→ YOUR GOAL
Given the entries that follow, write out exactly the lines starting at the one containing "remark: this method failed a lab check: a" and ending at the one containing "ideal work of separation: 2.17 J m⁻²", both ends included, and only those.

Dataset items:
== Segment start ==
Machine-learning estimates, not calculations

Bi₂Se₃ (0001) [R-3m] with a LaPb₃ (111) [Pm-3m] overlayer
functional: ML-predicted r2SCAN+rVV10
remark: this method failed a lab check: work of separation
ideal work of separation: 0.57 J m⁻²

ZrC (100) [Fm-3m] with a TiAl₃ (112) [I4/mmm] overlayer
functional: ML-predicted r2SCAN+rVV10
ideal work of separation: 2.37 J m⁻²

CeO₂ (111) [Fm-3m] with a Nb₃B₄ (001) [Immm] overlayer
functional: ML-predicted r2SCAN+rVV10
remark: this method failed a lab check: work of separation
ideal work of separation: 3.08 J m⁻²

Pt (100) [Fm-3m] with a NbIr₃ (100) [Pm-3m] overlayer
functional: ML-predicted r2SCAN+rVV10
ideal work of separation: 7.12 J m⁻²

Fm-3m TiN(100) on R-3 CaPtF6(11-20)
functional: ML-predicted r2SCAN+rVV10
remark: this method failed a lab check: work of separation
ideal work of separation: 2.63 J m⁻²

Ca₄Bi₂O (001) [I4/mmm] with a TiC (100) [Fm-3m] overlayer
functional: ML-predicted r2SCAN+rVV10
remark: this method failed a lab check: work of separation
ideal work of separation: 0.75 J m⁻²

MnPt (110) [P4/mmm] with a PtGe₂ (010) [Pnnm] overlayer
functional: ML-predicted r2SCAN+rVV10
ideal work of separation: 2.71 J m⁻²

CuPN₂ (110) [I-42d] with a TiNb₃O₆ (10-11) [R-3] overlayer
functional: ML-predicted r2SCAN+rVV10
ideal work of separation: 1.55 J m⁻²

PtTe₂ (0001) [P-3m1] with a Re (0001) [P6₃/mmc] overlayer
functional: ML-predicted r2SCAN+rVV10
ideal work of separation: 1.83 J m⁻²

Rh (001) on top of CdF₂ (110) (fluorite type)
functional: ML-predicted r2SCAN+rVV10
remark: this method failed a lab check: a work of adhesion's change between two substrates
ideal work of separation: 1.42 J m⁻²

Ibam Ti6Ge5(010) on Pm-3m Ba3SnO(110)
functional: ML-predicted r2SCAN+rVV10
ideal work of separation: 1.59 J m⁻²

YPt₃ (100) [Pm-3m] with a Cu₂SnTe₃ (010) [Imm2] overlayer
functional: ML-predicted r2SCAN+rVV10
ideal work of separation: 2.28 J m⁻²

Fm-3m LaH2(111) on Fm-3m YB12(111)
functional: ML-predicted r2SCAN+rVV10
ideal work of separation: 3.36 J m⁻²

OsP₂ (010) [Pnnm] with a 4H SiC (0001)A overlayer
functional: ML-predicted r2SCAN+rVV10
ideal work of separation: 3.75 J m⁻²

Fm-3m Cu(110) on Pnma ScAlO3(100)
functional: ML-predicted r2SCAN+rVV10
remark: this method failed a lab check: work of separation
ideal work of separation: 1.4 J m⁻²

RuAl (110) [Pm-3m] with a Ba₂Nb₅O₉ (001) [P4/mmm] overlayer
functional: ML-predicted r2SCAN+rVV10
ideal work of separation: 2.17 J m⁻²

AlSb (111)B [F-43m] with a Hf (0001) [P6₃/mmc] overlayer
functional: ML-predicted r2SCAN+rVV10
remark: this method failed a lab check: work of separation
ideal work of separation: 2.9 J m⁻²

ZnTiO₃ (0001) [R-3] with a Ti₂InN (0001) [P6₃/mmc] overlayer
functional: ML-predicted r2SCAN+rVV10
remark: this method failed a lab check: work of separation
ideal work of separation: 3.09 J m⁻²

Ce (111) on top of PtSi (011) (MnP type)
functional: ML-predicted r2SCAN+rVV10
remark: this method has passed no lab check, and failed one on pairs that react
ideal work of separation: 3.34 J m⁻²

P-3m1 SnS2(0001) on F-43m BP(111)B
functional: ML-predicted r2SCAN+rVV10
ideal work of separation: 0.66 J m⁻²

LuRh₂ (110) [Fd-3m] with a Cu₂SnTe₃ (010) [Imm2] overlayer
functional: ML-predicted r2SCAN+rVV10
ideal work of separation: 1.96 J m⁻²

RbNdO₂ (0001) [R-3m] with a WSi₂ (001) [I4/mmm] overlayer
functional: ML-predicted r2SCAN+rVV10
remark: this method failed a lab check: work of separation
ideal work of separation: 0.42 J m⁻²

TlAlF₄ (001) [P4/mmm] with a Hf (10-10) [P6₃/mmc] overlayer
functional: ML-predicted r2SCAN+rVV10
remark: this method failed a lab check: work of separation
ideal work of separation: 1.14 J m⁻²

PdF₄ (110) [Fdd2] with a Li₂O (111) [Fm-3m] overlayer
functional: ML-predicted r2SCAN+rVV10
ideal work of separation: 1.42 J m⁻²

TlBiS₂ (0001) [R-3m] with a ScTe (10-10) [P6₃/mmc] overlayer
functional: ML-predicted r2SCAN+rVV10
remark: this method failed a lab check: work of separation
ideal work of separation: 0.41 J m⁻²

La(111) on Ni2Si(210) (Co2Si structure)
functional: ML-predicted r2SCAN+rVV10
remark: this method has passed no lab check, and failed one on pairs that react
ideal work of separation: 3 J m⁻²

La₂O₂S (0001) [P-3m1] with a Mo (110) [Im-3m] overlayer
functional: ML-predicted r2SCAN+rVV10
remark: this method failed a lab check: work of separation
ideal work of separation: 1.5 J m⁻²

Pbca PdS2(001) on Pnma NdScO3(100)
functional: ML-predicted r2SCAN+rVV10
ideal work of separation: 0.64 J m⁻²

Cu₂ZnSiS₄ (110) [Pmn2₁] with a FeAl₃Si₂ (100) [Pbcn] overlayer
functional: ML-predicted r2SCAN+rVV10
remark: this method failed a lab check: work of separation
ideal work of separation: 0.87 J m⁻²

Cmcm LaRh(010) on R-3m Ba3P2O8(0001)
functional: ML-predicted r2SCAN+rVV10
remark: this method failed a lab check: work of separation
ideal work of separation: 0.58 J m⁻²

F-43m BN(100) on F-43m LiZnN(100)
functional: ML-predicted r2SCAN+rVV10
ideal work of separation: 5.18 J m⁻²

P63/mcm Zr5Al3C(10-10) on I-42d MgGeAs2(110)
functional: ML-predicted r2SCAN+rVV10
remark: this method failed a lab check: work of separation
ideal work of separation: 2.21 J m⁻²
== Segment end ==
== Segment start ==
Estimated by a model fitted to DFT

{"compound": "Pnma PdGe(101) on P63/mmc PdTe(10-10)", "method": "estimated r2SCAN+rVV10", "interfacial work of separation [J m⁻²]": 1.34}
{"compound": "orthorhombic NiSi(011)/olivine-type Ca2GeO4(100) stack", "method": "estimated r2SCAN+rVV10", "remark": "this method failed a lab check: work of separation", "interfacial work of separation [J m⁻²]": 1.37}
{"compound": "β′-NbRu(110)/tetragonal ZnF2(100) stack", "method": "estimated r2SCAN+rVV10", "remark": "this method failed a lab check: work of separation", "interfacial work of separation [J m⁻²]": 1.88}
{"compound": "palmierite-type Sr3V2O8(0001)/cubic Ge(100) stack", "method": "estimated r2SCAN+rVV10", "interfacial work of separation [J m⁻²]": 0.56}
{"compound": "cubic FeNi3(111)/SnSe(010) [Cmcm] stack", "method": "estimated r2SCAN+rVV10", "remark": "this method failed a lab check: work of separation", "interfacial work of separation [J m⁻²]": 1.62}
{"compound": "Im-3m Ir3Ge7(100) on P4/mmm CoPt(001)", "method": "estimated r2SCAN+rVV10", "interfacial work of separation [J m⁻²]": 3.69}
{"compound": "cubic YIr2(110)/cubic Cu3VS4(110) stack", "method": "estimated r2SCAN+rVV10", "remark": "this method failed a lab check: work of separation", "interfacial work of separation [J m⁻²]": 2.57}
== Segment end ==
→ TASK RESPONSE
remark: this method failed a lab check: a work of adhesion's change between two substrates
ideal work of separation: 1.42 J m⁻²

Ibam Ti6Ge5(010) on Pm-3m Ba3SnO(110)
functional: ML-predicted r2SCAN+rVV10
ideal work of separation: 1.59 J m⁻²

YPt₃ (100) [Pm-3m] with a Cu₂SnTe₃ (010) [Imm2] overlayer
functional: ML-predicted r2SCAN+rVV10
ideal work of separation: 2.28 J m⁻²

Fm-3m LaH2(111) on Fm-3m YB12(111)
functional: ML-predicted r2SCAN+rVV10
ideal work of separation: 3.36 J m⁻²

OsP₂ (010) [Pnnm] with a 4H SiC (0001)A overlayer
functional: ML-predicted r2SCAN+rVV10
ideal work of separation: 3.75 J m⁻²

Fm-3m Cu(110) on Pnma ScAlO3(100)
functional: ML-predicted r2SCAN+rVV10
remark: this method failed a lab check: work of separation
ideal work of separation: 1.4 J m⁻²

RuAl (110) [Pm-3m] with a Ba₂Nb₅O₉ (001) [P4/mmm] overlayer
functional: ML-predicted r2SCAN+rVV10
ideal work of separation: 2.17 J m⁻²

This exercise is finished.